## [Directions]
The answer should be an exact copy of the lines from the line with "CuHgSI & Pna21" through the last line of the entries, and no other lines.

(Records provided Opens)

Compound & Space group & Case & Functional & Remark & Defect formation energy [eV] \\
\hline
Cr$_{2}$NbSe$_{6}$ & C2/m & V$_\text{Se}$[0] center (next to 3 Cr), 27-atom supercell, referenced to the pure elements & r²SCAN+rVV10 & - & 1.56 \\
RuTiSr$_{2}$O$_{6}$ & Fm$\bar{3}$m & V$_\text{Ru}$[0] center, 40-atom supercell, referenced to the pure elements & DFT (LDA) & doubtful: it includes the strain energy of another functional's geometry & 5.76 \\
Mg2Ga5 & I4/mmm & neutral Ga-on-Mg antisite, 28-atom cell, Mg-rich & hybrid DFT (HSE06) & doubtful: it includes the strain energy of another functional's geometry & 1.05 \\
RuTiK$_{2}$O$_{6}$ & Fm$\bar{3}$m & V$_\text{Ti}$[0] center, 40-atom supercell, referenced to the pure elements & DFT-PBEsol & - & 10.67 \\
TaNb2MoS8 & Cm & neutral Ta interstitial, 24-atom cell, from the pure elements & r²SCAN+D3(BJ) & doubtful: the cells may differ in a second way, such as a distortion that only some of them made, so their differences needn't come from the stated change & -2.64 \\
Al$_{4}$In$_{4}$P$_{7}$As & Pm & V$_\text{In}$[0] center (site 3 of 4), 32-atom supercell, referenced to the pure elements & hybrid DFT (HSE06) & doubtful: it includes the strain energy of another functional's geometry & 4.37 \\
CuHgSI & Pna21 & neutral S interstitial, 32-atom cell, from the pure elements & DFT-PBEsol & - & 1.07 \\
Rb3NaRu2O8 & P-3m1 & neutral Rb vacancy (6-fold site), 42-atom cell, from the pure elements & DFT-PBEsol & - & 3.03 \\
Ni$_{4}$PdMn & F$\bar{4}$3m & V$_\text{Pd}$[0] center, 24-atom supercell, referenced to the pure elements & DFT-PBEsol & - & 2.42 \\
ZrCuCsSe$_{3}$ & Cmcm & Zr$_\text{Cu}$[0] center, 36-atom supercell, referenced to the pure elements & vdW-DF2 & doubtful: it includes the strain energy of another functional's geometry & 0.12 \\
LiH2AsOF6 & Imma & neutral F vacancy (site 1 of 2), 44-atom cell, from the pure elements & r²SCAN+rVV10 & - & 4.30 \\
Ni$_{7}$PdGe$_{2}$Si$_{6}$ & Pm & Ge$_\text{i}$[0] center, 32-atom supercell, referenced to the pure elements & vdW-DF2 & doubtful: it includes the strain energy of another functional's geometry & 6.21 \\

(Records provided Closes)

## [Problem solution]
CuHgSI & Pna21 & neutral S interstitial, 32-atom cell, from the pure elements & DFT-PBEsol & - & 1.07 \\
Rb3NaRu2O8 & P-3m1 & neutral Rb vacancy (6-fold site), 42-atom cell, from the pure elements & DFT-PBEsol & - & 3.03 \\
Ni$_{4}$PdMn & F$\bar{4}$3m & V$_\text{Pd}$[0] center, 24-atom supercell, referenced to the pure elements & DFT-PBEsol & - & 2.42 \\
ZrCuCsSe$_{3}$ & Cmcm & Zr$_\text{Cu}$[0] center, 36-atom supercell, referenced to the pure elements & vdW-DF2 & doubtful: it includes the strain energy of another functional's geometry & 0.12 \\
LiH2AsOF6 & Imma & neutral F vacancy (site 1 of 2), 44-atom cell, from the pure elements & r²SCAN+rVV10 & - & 4.30 \\
Ni$_{7}$PdGe$_{2}$Si$_{6}$ & Pm & Ge$_\text{i}$[0] center, 32-atom supercell, referenced to the pure elements & vdW-DF2 & doubtful: it includes the strain energy of another functional's geometry & 6.21 \\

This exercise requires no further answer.